Return all lines in the material below that contain "According".

# # # # #

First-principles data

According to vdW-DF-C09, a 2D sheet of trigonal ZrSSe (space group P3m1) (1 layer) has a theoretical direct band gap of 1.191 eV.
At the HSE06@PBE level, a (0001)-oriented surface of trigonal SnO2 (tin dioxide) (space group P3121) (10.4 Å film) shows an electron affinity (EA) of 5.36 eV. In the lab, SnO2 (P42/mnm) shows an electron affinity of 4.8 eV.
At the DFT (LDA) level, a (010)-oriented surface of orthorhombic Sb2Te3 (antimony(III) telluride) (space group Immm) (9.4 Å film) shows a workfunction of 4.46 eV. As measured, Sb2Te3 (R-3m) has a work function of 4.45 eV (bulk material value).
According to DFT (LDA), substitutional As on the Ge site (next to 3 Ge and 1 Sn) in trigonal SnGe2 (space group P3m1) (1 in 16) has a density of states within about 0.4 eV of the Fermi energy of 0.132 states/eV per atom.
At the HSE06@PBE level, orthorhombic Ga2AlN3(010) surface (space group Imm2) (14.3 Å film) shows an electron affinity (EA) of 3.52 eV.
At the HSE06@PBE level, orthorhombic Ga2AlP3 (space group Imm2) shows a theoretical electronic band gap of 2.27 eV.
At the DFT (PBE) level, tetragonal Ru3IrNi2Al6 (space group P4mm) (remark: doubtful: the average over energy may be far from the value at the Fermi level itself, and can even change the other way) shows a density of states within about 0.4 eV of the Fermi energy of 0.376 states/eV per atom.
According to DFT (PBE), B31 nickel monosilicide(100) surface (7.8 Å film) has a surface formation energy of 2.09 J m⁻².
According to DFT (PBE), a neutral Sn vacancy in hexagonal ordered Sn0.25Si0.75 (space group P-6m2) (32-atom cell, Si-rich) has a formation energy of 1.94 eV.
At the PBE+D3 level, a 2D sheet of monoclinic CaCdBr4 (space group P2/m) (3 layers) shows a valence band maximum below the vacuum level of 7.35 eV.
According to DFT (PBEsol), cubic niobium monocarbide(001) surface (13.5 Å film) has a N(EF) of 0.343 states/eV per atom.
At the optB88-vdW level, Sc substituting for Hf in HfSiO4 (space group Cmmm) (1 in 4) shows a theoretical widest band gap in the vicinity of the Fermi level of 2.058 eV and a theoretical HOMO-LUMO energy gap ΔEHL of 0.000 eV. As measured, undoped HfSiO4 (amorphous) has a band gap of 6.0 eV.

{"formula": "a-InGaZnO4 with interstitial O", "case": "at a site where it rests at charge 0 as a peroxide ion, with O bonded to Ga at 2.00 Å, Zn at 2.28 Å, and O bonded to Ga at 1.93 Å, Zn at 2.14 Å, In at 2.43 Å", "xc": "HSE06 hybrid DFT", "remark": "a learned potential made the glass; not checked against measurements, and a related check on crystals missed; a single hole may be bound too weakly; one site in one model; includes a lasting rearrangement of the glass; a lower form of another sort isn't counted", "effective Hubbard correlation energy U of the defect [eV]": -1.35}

# # # # #

• Reply to the exercise
According to vdW-DF-C09, a 2D sheet of trigonal ZrSSe (space group P3m1) (1 layer) has a theoretical direct band gap of 1.191 eV.
According to DFT (LDA), substitutional As on the Ge site (next to 3 Ge and 1 Sn) in trigonal SnGe2 (space group P3m1) (1 in 16) has a density of states within about 0.4 eV of the Fermi energy of 0.132 states/eV per atom.
According to DFT (PBE), B31 nickel monosilicide(100) surface (7.8 Å film) has a surface formation energy of 2.09 J m⁻².
According to DFT (PBE), a neutral Sn vacancy in hexagonal ordered Sn0.25Si0.75 (space group P-6m2) (32-atom cell, Si-rich) has a formation energy of 1.94 eV.
According to DFT (PBEsol), cubic niobium monocarbide(001) surface (13.5 Å film) has a N(EF) of 0.343 states/eV per atom.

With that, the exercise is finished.